__WHAT YOU HAVE TO DO__: Extract from the listing each line in which the word "energy" appears.

__COLLECTED DATA__:
::::

First-principles data

At the rev-vdW-DF2 level, the bond scission of adsorbed SiH₂OH that gives SiHOH* and H* on molybdenum (111) (remark: not checked against measurements) shows a reaction energy at infinite separation of the adsorbed species of -0.16 eV.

{"formula": "Ti6GaC", "sg": "R-3, No. 148", "case": "P_C, substitution level 1/4", "xc": "r²SCAN", "substitutional energy [eV]": 1.05}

::::

__EXPECTED ANSWER__:
At the rev-vdW-DF2 level, the bond scission of adsorbed SiH₂OH that gives SiHOH* and H* on molybdenum (111) (remark: not checked against measurements) shows a reaction energy at infinite separation of the adsorbed species of -0.16 eV.
{"formula": "Ti6GaC", "sg": "R-3, No. 148", "case": "P_C, substitution level 1/4", "xc": "r²SCAN", "substitutional energy [eV]": 1.05}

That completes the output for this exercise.